REQUIREMENT: The material below holds a span beginning at the line with "CIELAB (C*) 4" and ending at the line with "(C46) 1.9 GPa". Quote that span exactly, both ends included, and only that span.

SUPPLIED RECORDS:
Calculated properties

Compound	Symmetry	Method	Result
LaMg$_2$Au$_4$Zn	R$\bar{3}$m, no. 166	r²SCAN	absorption of a small sphere in water (400 to 700 nm) 16 μm²/μm³; absorption of a small sphere in water (700 to 1350 nm) 4.2 μm²/μm³
Zr$_3$Mn	P4/mmm, no. 123	r²SCAN	colour CIELAB (L*) 79; colour CIELAB (a*) 4; colour CIELAB (b*) 1; colour CIELAB (C*) 4
LaMgZn	Pmma, no. 51	r²SCAN	interband ε2 (3 eV) 6.2; interband ε2 (5 eV) 4.6
BaMg$_{11}$Pd	C2/m, no. 12	r²SCAN	elastic constant (C46) 1.9 GPa
Y4GaPS2	P2/m	r²SCAN	volume 23 Å³ per atom
La$_2$Be$_2$SiO$_7$	P$\bar{4}$2$_1$m, no. 113	r²SCAN	formation energy -3.4 eV per atom
CaSiTeO$_6$	P$\bar{3}$1c, no. 163	r2SCAN with spin–orbit coupling	valence spin splitting 0.00 meV; valence spin splitting coefficient α 0.00 eV Å; conduction spin splitting 0.00 meV; conduction spin splitting coefficient α 0.00 eV Å
SrAg$_2$ZnSn	Imm2, no. 44	r²SCAN	formation energy -0.3 eV per atom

ANSWER FOR THIS EXERCISE:
Zr$_3$Mn	P4/mmm, no. 123	r²SCAN	colour CIELAB (L*) 79; colour CIELAB (a*) 4; colour CIELAB (b*) 1; colour CIELAB (C*) 4
LaMgZn	Pmma, no. 51	r²SCAN	interband ε2 (3 eV) 6.2; interband ε2 (5 eV) 4.6
BaMg$_{11}$Pd	C2/m, no. 12	r²SCAN	elastic constant (C46) 1.9 GPa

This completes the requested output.